_DIRECTIONS_:
Scan the entries below for the word "lowest", then copy each line that holds it.

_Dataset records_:

• • •

1. Ta8AlCuNi2 (I422): ML-r²SCAN imaginary dielectric function ε_2 (interband only) at 0.75 eV 66
2. Ca2Cu4Al5 (Fmmm): ML-r²SCAN imaginary dielectric function ε_2 (interband only) at 0.75 eV 44.6
3. Sr2PdAl2 (Amm2): ML-r²SCAN imaginary dielectric function ε_2 (interband only) at 0.75 eV 35.0
4. AgAu2Bi4 (C2/m): ML-r²SCAN imaginary dielectric function ε_2 (interband only) at 0.75 eV 79
5. YSr4Al5Sn (P-6m2): ML-r²SCAN imaginary dielectric function ε_2 (interband only) at 0.75 eV 28.2
6. Mg2Au2Bi (P4/mbm): ML-r²SCAN imaginary dielectric function ε_2 (interband only) at 0.75 eV 49.5
7. GaRh2B (P6222): ML-r²SCAN imaginary dielectric function ε_2 (interband only) at 0.75 eV 34.9
8. W7Mn2Pt3 (P4/mmm): ML-r²SCAN imaginary dielectric function ε_2 (interband only) at 0.75 eV 72
9. NbTe2Zr3N6 (C2/m): ML-r²SCAN imaginary dielectric function ε_2 (interband only) at 0.75 eV 8.1
10. CuAg4C2S4 (P3m1): ML-r2SCAN+rVV10 imaginary dielectric function ε_2 (interband only) at 0.75 eV 4.81
11. ordered ScIn0.5Al0.5 (P4/mmm): ML-r²SCAN imaginary dielectric function ε_2 (interband only) at 0.75 eV 28.7
12. Sr2Ti3V2IrRh10 (Pmm2): ML-r²SCAN imaginary dielectric function ε_2 (interband only) at 0.75 eV 45.2
13. LaAl3Ga3 (C2/m): ML-r²SCAN imaginary dielectric function ε_2 (interband only) at 0.75 eV 70
14. BaYPd4Ga2 (P-6m2): ML-r²SCAN imaginary dielectric function ε_2 (interband only) at 0.75 eV 38.0
15. Mn3AgSn (P4/mmm): ML-r²SCAN imaginary dielectric function ε_2 (interband only) at 0.75 eV 42.4
16. La2Zn4Al3Si (P-4m2): ML-r²SCAN imaginary dielectric function ε_2 (interband only) at 0.75 eV 47.4
17. ordered Hf2Sn0.5Si0.5C (P-6m2): ML-r²SCAN imaginary dielectric function ε_2 (interband only) at 0.75 eV 27.5
18. AgP6Te10 (R-3m): ML-r2SCAN+rVV10 imaginary dielectric function ε_2 (interband only) at 0.75 eV 24.2
19. Sc6Sb2P (P-62m): ML-r²SCAN imaginary dielectric function ε_2 (interband only) at 0.75 eV 27.1
20. Ca8Ga6AgPt (Cm): ML-r²SCAN imaginary dielectric function ε_2 (interband only) at 0.75 eV 40.1
21. Sc5PdAl2 (Pbam): ML-r²SCAN imaginary dielectric function ε_2 (interband only) at 0.75 eV 49.1
22. SiTiPt2 (P4/mmm): ML-r²SCAN imaginary dielectric function ε_2 (interband only) at 0.75 eV 36.1
23. TiGeTe4 (C2/m): ML-r2SCAN+rVV10 imaginary dielectric function ε_2 (interband only) at 0.75 eV 20.1
24. La3NbNi16Mo3Pt (F-43m): ML-r²SCAN imaginary dielectric function ε_2 (interband only) at 0.75 eV 76
25. Sc3RuZn8 (R3m): ML-r²SCAN imaginary dielectric function ε_2 (interband only) at 0.75 eV 47.7
26. Sc2AlC (P63/mmc): ML-r²SCAN imaginary dielectric function ε_2 (interband only) at 0.75 eV 21.4
27. Y2ScGa2SnAu6 (P4mm): ML-r²SCAN imaginary dielectric function ε_2 (interband only) at 0.75 eV 52
28. TiTa3Cr8 (P3m1): ML-r²SCAN imaginary dielectric function ε_2 (interband only) at 0.75 eV 46.7
29. La2Pd4ZnAs3 (P-4m2): ML-r²SCAN imaginary dielectric function ε_2 (interband only) at 0.75 eV 35.7
30. In4Ni2SnBi (P-3m1): ML-r²SCAN imaginary dielectric function ε_2 (interband only) at 0.75 eV 72
31. In3Ir2Ga4 (C2/m): ML-r²SCAN imaginary dielectric function ε_2 (interband only) at 0.75 eV 41.0
32. Sc2AlTe2Ir2Pd3 (P1): ML-r²SCAN imaginary dielectric function ε_2 (interband only) at 0.75 eV 24.8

Approximate values from a learned model for possibly hypothetical materials (not simulated directly).

Mg3Rh5 [Pnna] by ML-r2SCAN, quasi-harmonic to first order → α_V/3 at room temperature (r2SCAN) 11.0 ×10⁻⁶ K⁻¹
Li2Sc3Ga3Ag6Bi2O16 [P-1] by ML-hybrid DFT (HSE06) → optical dielectric constant 4.92
MoO2 [P63/mmc], H_i by ML-hybrid DFT (HSE06) (remark: further charges may be stable) → (0/+1) donor level above the valence band 1.30 eV
melt-quenched amorphous Sb36As16Te48 by an ML model of a learned potential → mass density 5.92 g/cm3
double perovskite La2MgGeO6, Ga_Ge by ML-r2SCAN with HSE06 band edges (remark: further charges may be stable) → (-1/0) acceptor level above the valence band 0.88 eV
Sr2TiO4(001) (K2NiF4 type)/RuAl(110) interface by ML-r2SCAN+rVV10 with HSE06 band edges → electron Schottky barrier 0.45 eV
K2Th2Se5 [Cmc21], Al on Th's site by ML-hybrid DFT (HSE06) (remark: further charges may be stable) → (0/+1) donor level above the valence band 0.68 eV
4H-SiC(000-1) covered by ZrNi3 by ML-DFT (r2SCAN) → interface energy 1.32 J m⁻²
## As$_{5}$B$_{4}$Ga(001) slab (#119), from the bulk band edges
ML-DFT-r2SCAN results
ionization potential: 4.68 eV

## Bi$_{2}$O$_{6}$Se(001) slab (#15), from the bulk band edges
ML-DFT-HSE06 results
ionization potential: 6.92 eV

## AsIn$_{8}$S$_{19}$Sc$_{3}$Sn$_{2}$(001) slab (#1), from the bulk band edges
ML-DFT-HSE06 results
ionization potential: 6.43 eV

## C$_{13}$H$_{10}$Cl$_{2}$O$_{3}$(011) slab (#2), from the bulk band edges
ML-DFT-HSE06 results
ionization potential: 6.19 eV

## FO$_{4}$PSn$_{2}$(30$\bar{2}$) slab (#2), from the bulk band edges
ML-r²SCAN+rVV10 results
ionization potential: 6.09 eV

## MgSb2N4 (R-3), (11-20) surface, from the bulk band edges
ML-DFT-HSE06 results
ionization potential: 6.52 eV

## NaNbO$_{4}$(100) slab (#2), from the bulk band edges
ML-DFT-HSE06 results
ionization potential: 6.99 eV

## FH$_{3}$O(100) slab (#62), from the bulk band edges
ML-DFT-HSE06 results
ionization potential: 9.85 eV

Nb3Ga on AlGaAs2(001) by ML-r2SCAN => interface energy E_int 0.60 J/m^2
Lu/ZnO (10-10) interface by ML-r2SCAN => interface energy E_int -7.10 J/m^2
MnCoSi/Si (111) interface, with interfacial Zn by ML-r2SCAN => interface energy E_int 1.99 J/m^2
PtTe2/AlP (001) interface by ML-r2SCAN => interface energy E_int 0.71 J/m^2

# Values estimated by a neural network for real and hypothetical materials

Compound  Space group  Functional  Remark  Result
Fm-3m Ca(100)/I4/mmm BaO2(001) stack  -  ML-r2SCAN+rVV10 with HSE06 band edges  this method failed a lab check  hole barrier 2.92 eV
TlTaO4  #26  ML-r2SCAN+U  -  estimated least direct gap 2.04 eV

According to ML-PBEsol, Y2Ru2Si2W (space group C2/m, monoclinic) has a shear modulus of 67 GPa.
Output of a DFT surrogate:

Crystal	Symmetry	System	Functional	Result
Hf3GeCN	#164	(10-10) face	ML-r2SCAN	isotropic part of the surface stress tensor (positive for tension) 1.02 N/m
Ti2OBi	#123	-	ML-r2SCAN	R(450 nm) 48.8 %
Li6Si2GeSe3O6	#2	-	ML-HSE06	estimated band gap with SOC 4.06 eV
Sr4Ta5Fe4MoPt2	#11	-	ML-r2SCAN	lowest free-carrier plasma energy 0.92 eV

ML-r2SCAN+rVV10 with HSE06 band edges predicts that NiAl(110) on Ta2O5(111) (B-type pentoxide structure) has a Schottky barrier to the conduction band of 0.9 eV.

Estimates, from a fitted model

For each compound: ML-estimated energy gap [eV]; ML-estimated optical dielectric constant; ML-estimated thermal conductivity [W/(m K)]
Te0.75S0.25 = 0.83, 17, 1.44
CaZrO0.4S2.6 = 2.37, 7.0, 1.66
Eu3In2P4S16 = 2.44, 4.9, 1.16
Na0.43Cu1.57ZnSnSe4 = 1.15, 8, 1.67
CaTe(GeO3)2 = 3.83, 3.5, 2.51
Ag0.96Cu0.04Br = 2.57, 4.6, 0.60
Sr2NiO6S = 4.07, 3.2, 2.59
InSb0.39As0.61 = 0.13, 13, 7.9
potassium hafnium gallium sulfide (KHf3Ga3S11) = 2.35, 5.5, 1.28
GeSbRu = 0.39, 21, 6.3
iridium aluminum sulfide (Ir6Al32S21) [P31m] = 1.92, 8, 5.2
CuSbTePbO2 = 0.88, 12, 0.79
Sr2As1.09Bi0.91Se5 = 1.16, 11, 0.54
Ag2SnSe2.6S0.4 = 0.94, 9, 0.221
lithium potassium aluminum selenide (LiK2Al3Se6) = 3.58, 4.2, 1.15
CaCd0.5Hg1.5P2 = 0.99, 12, 1.69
Compound	Space group	Case	Functional	Remark	Result
InP/InₓGa₁₋ₓSb (x = 0.125) interface on InP(001)	-	-	ML-HSE06 + spin-orbit coupling	this method failed a lab check	hole barrier from the first layer into the second -1.32 eV
K3SrNp2O9	P3m1	-	ML-DFT-r2SCAN	-	mean electron mass 12.1 electron masses
TiMg₃	#139	-	ML-DFT-r2SCAN	-	shear modulus 34.9 GPa
Nb₃Te₄ (101̄0)/CdCN₂ (011̄2) stack	-	-	ML-r2SCAN+rVV10 with HSE06 band edges	this method failed a lab check	electron barrier 1.63 eV
Na2Ni2TeO6	C2/m	(20-1) surface	ML-RPBE	-	adsorption energy of H by RPBE 0.01 eV
MgInBiTe	P2/m	-	ML-r2SCAN+rVV10	-	energy of formation -0.41 eV per atom
schreibersite (triiron phosphide)	-	(103) surface	ML-DFT-r2SCAN	-	surface energy 1.83 J/m²
AlₓGa₁₋ₓSb (x = 0.5)/InₓGa₁₋ₓSb (x = 0.0625) interface on GaSb(001)	-	-	ML-HSE06 + spin-orbit coupling	this method failed a lab check	electron barrier from the first layer into the second -0.45 eV
zinc gallium oxide	#62	interchange of one Zn atom and one Ga atom, charge: 0	ML-DFT-r2SCAN	-	energy to exchange two nearby atoms 0.90 eV
Mg₅In₃	#19	neutral In vacancy, In-rich growth conditions	ML-DFT-r2SCAN	-	defect formation energy 0.65 eV
β-AlₓIn₁₋ₓGaO₃ (x = 0.75)/β-AlGaO₃ interface on β-Al₀.₂₅Ga₁.₇₅O₃(010)	-	-	an ML model of a dielectric-dependent hybrid + spin-orbit coupling	this method failed a lab check	hole barrier from the first layer into the second 0.03 eV
NbCaSn	#62	interchange of one Nb atom and one Ca atom, charge: 0	ML-DFT-r2SCAN	-	energy to exchange two nearby atoms 1.93 eV
Nb₂VSb	#131	-	ML-DFT-PBEsol	-	resistivity at 300 K 79 μΩ cm
YAg on 3C-SiC(001)	-	-	ML-r2SCAN with HSE06 band edges	this method failed a lab check	electron barrier 0.40 eV
Ag₆Se₂S	#157	(21̄1̄1) surface	ML-r2SCAN+rVV10	-	surface energy 0.46 J/m²
CaSr7Hg8O16	C2/m	-	ML-DFT-PBEsol	-	bulk modulus 56 GPa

ML-r2SCAN+rVV10 predicts that amorphous aluminum tin titanium gallium oxide (Sn/(Al+Sn+Ti+Ga) = 0.35, Ti/(Al+Sn+Ti+Ga) = 0.12, Ga/(Al+Sn+Ti+Ga) = 0.07) (remark: a learned potential made the glass) has a mass density (ρ) of 4.86 g/cm³.
ML-r2SCAN+rVV10 predicts that amorphous Y82Zr18 oxide (remark: a learned potential made the glass) has a mass density (ρ) of 5.18 g/cm³.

{"compound": "GaCo₆Ge", "space_group": "P4/mmm", "method": "ML-DFT-r2SCAN", "unscreened plasma energy of the conduction electrons [eV]": 5.94}
{"compound": "gold dioxide", "space_group": "Pna2₁", "method": "ML-DFT-r2SCAN", "splitting of the top two valence bands [eV]": 0.002}
{"compound": "Ti3Al9Si3Mo4C7", "space_group": "P-3m1", "method": "ML-DFT-r2SCAN", "plasmonic quality factor −ε_1/ε_2 at 633 nm": 0.00}
{"compound": "zinc telluride", "space_group": "P6₃mc", "system": "Te interstitial, growth conditions giving the lowest defect formation energy", "method": "ML-r²SCAN with HSE06 band edges", "remark": "further charges may be stable", "formation energy at the VBM for charge state 0 [eV]": 2.63}
{"compound": "MnNaCsBr₄", "space_group": "P2₁/m", "method": "ML-r²SCAN+U+rVV10 shifted to the HSE06 gap", "Δn(λ → ∞)": 0.0236}
{"compound": "Cu₆In₅AlSc₆Mg₂", "space_group": "C2/m", "method": "ML-DFT-r2SCAN", "width of the energy range where the principal components of Re ε differ in sign [eV]": 0.000}
{"compound": "fcc platinum(100)/tetragonal dihafnium silicide (211) interface", "method": "ML-r²SCAN+rVV10", "shortest interfacial contact distance [angstrom]": 2.35}
{"compound": "MgAs₂", "space_group": "I4₁22", "system": "C substituting for As", "method": "ML-r²SCAN with HSE06 band edges", "remark": "further charges may be stable", "charge-state transition level (+/0) under the CBM [eV]": 1.10}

Estimates, from a fitted model

# ML-estimated specific resistance [μΩ cm]; ML-estimated highest phonon frequency [cm⁻¹]; ML-estimated bulk modulus B [GPa]; ML-estimated enthalpy of formation ΔH_f [eV/atom]
ScIrSi = 118 413 180 -1.16
Cu2Si = 10.8 339 134 -0.06
Ni17Se15 = 86 234 97 -0.37
Yb0.98Ca0.02Rh2Pb = 18.5 210 135 -0.56
La(Bi3Ru)4 = 265 188 79 -0.14
Ni5AlSn = 37.1 340 164 -0.35
Tb0.94Cd0.06Ni0.74Bi1.9 = 67 180 75 -0.58
La(Sb3Ir)4 (Im-3, No. 204) = 227 213 106 -0.47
Values estimated by a neural network for known or invented materials (not first-principles results).

Be6As2S (space group Immm, orthorhombic) by ML-DFT (r2SCAN) → compression modulus 88 GPa
Hf12Sb28PtRh3 (space group Pnma, orthorhombic) by ML-DFT (r2SCAN) → compression modulus 100 GPa
Hg2GeSiP4 (space group I-4) by ML-DFT (r2SCAN) → compression modulus 80 GPa
LaInRh2 (space group P4/mmm) by ML-DFT (r2SCAN) → compression modulus 118 GPa
Ca-Ta-Ga compound CaTa6Ga4 (space group P-6m2, hexagonal) by ML-DFT (r2SCAN) → compression modulus 146 GPa
Sr-Mg-Ni-In compound SrMgNi2In4 (space group Amm2, orthorhombic) by ML-DFT (r2SCAN) → compression modulus 63 GPa
Ti5SrSi8N18 (space group P31c, trigonal) by ML-DFT (r2SCAN) → compression modulus 194 GPa
Hf-Fe-Ir-Ga compound HfFeIrGa (space group F-43m, cubic) by ML-DFT (r2SCAN) → compression modulus 205 GPa
zirconium nickel phosphide (Zr4NiP) (space group P-6, hexagonal) by ML-DFT (r2SCAN) → compression modulus 132 GPa
Li2Fe2O3 (space group C2) by ML-r2SCAN+U → compression modulus 114 GPa
bismuth rhodium fluoride (BiRhF6) (space group R-3, rhombohedral) by ML-r2SCAN+U → compression modulus 25.6 GPa
sodium lanthanum oxide (Na6La2O) (space group C2/c, monoclinic) by ML-r2SCAN+rVV10 → compression modulus 12.0 GPa
lead cadmium sulfide (Pb2CdS3) (space group Cmc21, orthorhombic) by ML-DFT (r2SCAN) → compression modulus 38.5 GPa
NaPb2IO6 (space group Fm-3m) by ML-DFT (r2SCAN) → compression modulus 97 GPa
ZnSF6 (space group R-3) by ML-DFT (r2SCAN) → compression modulus 24.4 GPa
Cu4Mn5Ti8Sr2Si3 (space group I4mm, tetragonal) by ML-DFT (r2SCAN) → compression modulus 77 GPa
Sr14P4S2N3 (space group Cmcm, orthorhombic) by ML-DFT (r2SCAN) → compression modulus 45.1 GPa
ErPS (space group Immm, orthorhombic) by ML-DFT (r2SCAN) → compression modulus 90 GPa
uranium ruthenium germanide (URu4Ge2) (space group Pnma, orthorhombic) by ML-DFT (r2SCAN) → compression modulus 211 GPa
Mg2Ca2TeSe2S (space group R3m, rhombohedral) by ML-r2SCAN+rVV10 → compression modulus 54 GPa
BSc2O3 (space group P-3m1, trigonal) by ML-DFT (r2SCAN) → compression modulus 169 GPa
BaTi5Sb2P6 (space group C2/m) by ML-DFT (r2SCAN) → compression modulus 79 GPa
Ni3O (space group Pmmn) by ML-DFT (r2SCAN) → compression modulus 187 GPa
FeMg3 (space group Pm-3m) by ML-DFT (r2SCAN) → compression modulus 55 GPa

Just to confirm, the room-temperature ML-estimated Young's modulus of Ti0.7Zr0.3B2 is 574 GPa.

ML-r2SCAN with HSE06's shift gives amorphous Al–Te–S (27 at.% Al, 67 at.% Te and 6 at.% S) (remark: a learned potential made the glass; this method failed a lab check) a predicted E<sub>Tauc</sub> of 0.89 eV.
ML-r2SCAN with HSE06's shift predicts that amorphous Ag2S90Se8 (remark: a learned potential made the glass; this method failed a lab check) has a predicted E<sub>Tauc</sub> of 2.11 eV.
ML-r2SCAN with HSE06's shift predicts that amorphous Y–Sb–Te (38 at.% Y, 24 at.% Sb and 38 at.% Te) (remark: a learned potential made the glass; this method failed a lab check) has a predicted E<sub>Tauc</sub> of 1.46 eV.
ML-r2SCAN with HSE06's shift gives amorphous silicon zirconium germanium oxide (Si<sub>0.78</sub>Zr<sub>0.14</sub>Ge<sub>0.08</sub>O<sub>2</sub>) (remark: a learned potential made the glass; this method failed a lab check) a predicted E<sub>Tauc</sub> of 6.14 eV.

- Cs3Cd2VSe6 (space group C2/c, monoclinic): ML-hybrid DFT (HSE06) predicted bandgap 1.61 eV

{"formula": "Cu5As4", "sg": "I4/m", "case": "(110) surface", "xc": "an ML model of the study of adsorption in HSE06 (starting from r2SCAN's structures)", "Ead of S using HSE06 [eV]": -0.08}
{"formula": "ZnLa3 (010) surface", "sg": "Cmcm, no. 63", "xc": "ML-DFT (r2SCAN)", "surface energy [J m⁻²]": 0.72}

{"compound": "Lu2Ti2O5Se2", "space_group": "I4/mmm, tetragonal", "system": "neutral vacant O site (Va_O), O-rich limit", "method": "ML-DFT (r2SCAN)", "formation energy [eV]": 5.66}
{"compound": "Sc6Mg7Ge16", "space_group": "Fm-3m, cubic", "system": "neutral vacant Mg site (Va_Mg), Mg-rich limit", "method": "ML-DFT (r2SCAN)", "formation energy [eV]": 0.42}
{"compound": "Ga27As26N", "space_group": "P1", "system": "neutral Ga vacancy, Ga-rich", "method": "ML-DFT (r2SCAN)", "formation energy [eV]": 3.28}
{"compound": "Fe2MnIn", "space_group": "I4mm, tetragonal", "system": "neutral vacant Mn site (Va_Mn), Mn-rich limit", "method": "ML-DFT (r2SCAN)", "formation energy [eV]": 0.97}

At the ML-DFT (r2SCAN) level, CaMoO4 (Pmn21, no. 31) shows an estimated E_g^SOC of 4.09 eV.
Predictions of a model fitted to DFT for materials that may not exist

[ML-DFT (r2SCAN)] YAsP (C2, #5): largest harvesting figure = 0.46 GPa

Values estimated by a neural network for possibly hypothetical materials (not first-principles results)

ML-r2SCAN meta-GGA run on ScNi3Si2 (C2/m) finished: modulus of rigidity = 78 GPa
ML-r2SCAN meta-GGA run on Co55Y27Si13B5 amorphous alloy (remark: a learned potential made the glass; the modulus is about 15% above a fully relaxed glass's) finished: elastic modulus (E) = 92 GPa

{"formula": "BaO-terminated cubic perovskite-type BaSnO3(001) with a Sb(0001) overlayer", "xc": "ML-r²SCAN+rVV10 with HSE06 band edges", "electron barrier [eV]": 0.62}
# Surrogate-model predictions for materials that may not exist (not calculations)

With ML-r2SCAN, we obtain for tetragonal Ti4C3 (P4/mmm, #123) a bulk modulus of 207 GPa. Calculations on a-Ga18.7Sn16.8Sc1.1O63.4 with ML-r2SCAN (remark: a learned potential made the glass) yield a static dielectric constant of 13. With ML-r2SCAN+U+rVV10, we obtain for rhombohedral CoMn3O8 (R-3m, #166) (remark: without LO-TO splitting) a highest zone-center phonon frequency of 633 cm-1. With ML-r2SCAN, we obtain for rhombohedral Ba3CaAl2Si2S11 (R-3c, #167) a bulk modulus of 39 GPa. With ML-r2SCAN, quasi-harmonic to first order, we obtain for tetragonal NaO3 (I4/mcm, #140) a mean linear thermal expansion at 300 K by r2SCAN of 37 10⁻⁶/K. Calculations on Mg in Cu at 800 K with ML-r2SCAN yield a free energy of segregation to grain boundaries of -0.4 eV. Calculations on monoclinic Cu2HfTe2S (10-1) (C2/m, #12) (from the bulk band edges) with ML-HSE06 yield an ionization energy of 4.9 eV. Calculations on trigonal Zn4MnSe5 (P3m1, #156) with ML-r2SCAN and HSE06 yield an electronic permittivity of 5.9.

Estimates, from a fitted model

Columns: ML-estimated volume modulus [GPa]; ML-estimated thermal conductivity κ [W/mK]; ML-estimated highest Raman-active frequency [cm⁻¹]
InRbTe2 17 0.9 179
SmLiF4 77 4.1 449
KAlN4H8 [C2/c, #15] 24 2.1 3378
Co4Ta2Sc4Si4O23 140 2.5 1014
RuK2O3 50 2.4 693
Li0.1Co0.9O 170 5.7 535
MgSc2Ge2 80 14 314
Ru3C 310 20 545
Mg0.47Mn0.53Cr2O4 200 6.8 682
Fe3P0.6S0.4 150 3.8 461
Zn2NaB3O7 57 3.1 1363
Ca0.8O3SiZn0.2 [R-3, #148] 100 2.4 1082
iodine(III) fluoride (IF3) 13 1.1 601
In1.9Co0.1O3 180 6.7 660
Ge5SeS4 38 1.4 308
Co0.96Ag0.03Pb0.01C0.99Ni0.01O3 [R-3c] 130 4.5 1458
Machine-learning estimates for materials that may not exist (not first-principles results).

SrI4Al5 in P4/mmm by ML-r2SCAN => stiffness coefficient c12 22 GPa
Sc4HfPt5 in P4/mmm by ML-r2SCAN => stiffness coefficient c12 130 GPa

Estimates, from a fitted model

# ML-estimated Young modulus [GPa]; ML-estimated thermal conductivity [W/(m K)]
Ti₃S₃N₂ = 128 6.5
Se₀.₇Fe₀.₃ = 177 3.82
Fe₄Pd₁₂Mg₅Tm₅B₆ = 146 14.1
RuKSb = 43.0 4.70
Ge₁.₁₇Fe₂.₈₃N₀.₈₆ = 202 7.3
Zr₀.₉₈Hf₀.₀₂B₂ = 519 120
Ca₀.₄₆Na₀.₅₄Fe₂As₂ = 85 2.48
Ta₀.₇Nb₀.₃C₀.₉₉₄ = 503 48.3
SrTaTiNbVC5 = 330 13.9
NbSi = 296 28.8
Mn0.9Cr0.1Zn13 = 107 33.2
Pt₅.₂₁Co₀.₇₉ = 221 46.8
Mn0.98Fe0.02CoGe = 157 5.8
Ta₀.₃₃Fe₀.₂₀₁W₀.₁₃₄Si₀.₃₃₅ = 332 7.0
Ta0.05Fe0.95 = 215 25.8
CrRuNi = 302 31.6
BiPbS₂Cl = 47.5 0.63
Ti₀.₆₆Ta₀.₃₃V₀.₀₀₂₅Mo₀.₀₀₇₅C = 508 28.0
H₈Mg₂N₂O₁₂S₃ (P2₁3) = 60 1.53
AlFe₂C = 243 17.9
VGe₂ = 252 10.2
Fe₀.₉Ni₀.₁ = 182 54
Al₂.₉₂₈₅Ni₁.₇₉₉₅Mg₀.₂₅Fe₀.₀₂₂ = 203 38.0
Zn₃Tm₃N₅ = 210 4.71
Al₁.₄Ag₂.₆ (Pm-3m) = 99 109
SrMn₂BAs₃ = 73 2.98
B4.28C0.66Si0.048Ga0.012 = 337 47.3
Ti₀.₉₅Nb₀.₀₅B₁.₉₇ = 571 98
AlTi₃N₂ = 299 11.6
Fe₃AlN = 327 12.7
Lu₂Y₂Er₂Si₆O₂₁ = 177 4.06
Ge4MoS2 = 126 3.17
Estimates, from a fitted model

Columns: ML-estimated work function [eV]; ML-estimated maximum zone-centre phonon frequency [meV]
InAl2: 4.11 31.8
Sb0.02Bi0.98 (#229): 4.27 10.8
Hg0.4Li0.6Lu: 3.28 29.9
Gd0.4Y1.6SCl4: 4.51 43.4
CaAg6: 3.91 24.4
CaGd4TiS9: 4.54 48.3
GdN6: 4.60 268
P0.3Zn0.7: 4.71 39.5
LaB5.2Ge0.8: 3.47 129
Nb2C0.8464Se0.0736: 3.48 77.7
Ce0.84Ca0.16Si6 (#221): 4.18 57.0
CoPSe3: 5.13 61.5
TaAu: 4.52 18.6
N2H3: 4.86 451
Te0.05Ge0.95: 4.77 36.0
HoPtGe: 3.48 28.2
# Neural-network predictions

ML-r2SCAN+D3 run on amorphous Ge34Si10Se38As18 (remark: a learned potential made the glass) finished: estimated Eg (without band tails) = 1.44 eV
ML-DFT (r2SCAN) run on Cu4B4SSe7 (P2), (011) surface finished: specific surface energy = 0.32 J m-2
ML-r2SCAN+rVV10 run on a-Nb52La19S12Te17 (remark: a learned potential made the glass) finished: Young's modulus = 73 GPa
ML-r2SCAN+U run on YbU(BO3)2 (R-3) finished: G = 44.2 GPa
ML-DFT (r2SCAN) run on BaSeF6 (R-3m) finished: effective mass of holes = 2.57 m_e
ML-r2SCAN+rVV10 with HSE06 band edges run on Fm-3m Xe(110) on I4/mmm Ba2ZrO4(001) finished: valence band lineup (Xe measured from Ba2ZrO4) = -3.27 eV
ML-r2SCAN+rVV10 with HSE06 band edges run on hexagonal Zn(0001) contact to trigonal HfS2(0001) (remark: this method failed a lab check) finished: φBn = 0.22 eV
ML-DFT (r2SCAN) run on CrFeZn4Hf2 (P212121) finished: K0 = 116 GPa
ML-DFT (r2SCAN) run on TiAl2/O-terminated diamond(001) Schottky junction finished: interfacial energy = -4.44 J m-2
ML-r2SCAN+rVV10 with HSE06 band edges run on film of Cd(0001) on Sr-terminated orthorhombic perovskite-structured SrHfO3(010) finished: φBn = 2.66 eV
ML-r2SCAN with HSE06's shift run on amorphous 57Y2O3-43Nb2O5 (mol%) (remark: a learned potential made the glass; this method failed a lab check) finished: estimated Tauc bandgap Eg = 4.53 eV
ML-DFT (r2SCAN) run on Zr5Si3/4H-SiC(000-1) Schottky junction finished: interfacial energy = 1.82 J m-2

• • •

_ANSWER AREA_:
Sr4Ta5Fe4MoPt2	#11	-	ML-r2SCAN	lowest free-carrier plasma energy 0.92 eV
{"compound": "zinc telluride", "space_group": "P6₃mc", "system": "Te interstitial, growth conditions giving the lowest defect formation energy", "method": "ML-r²SCAN with HSE06 band edges", "remark": "further charges may be stable", "formation energy at the VBM for charge state 0 [eV]": 2.63}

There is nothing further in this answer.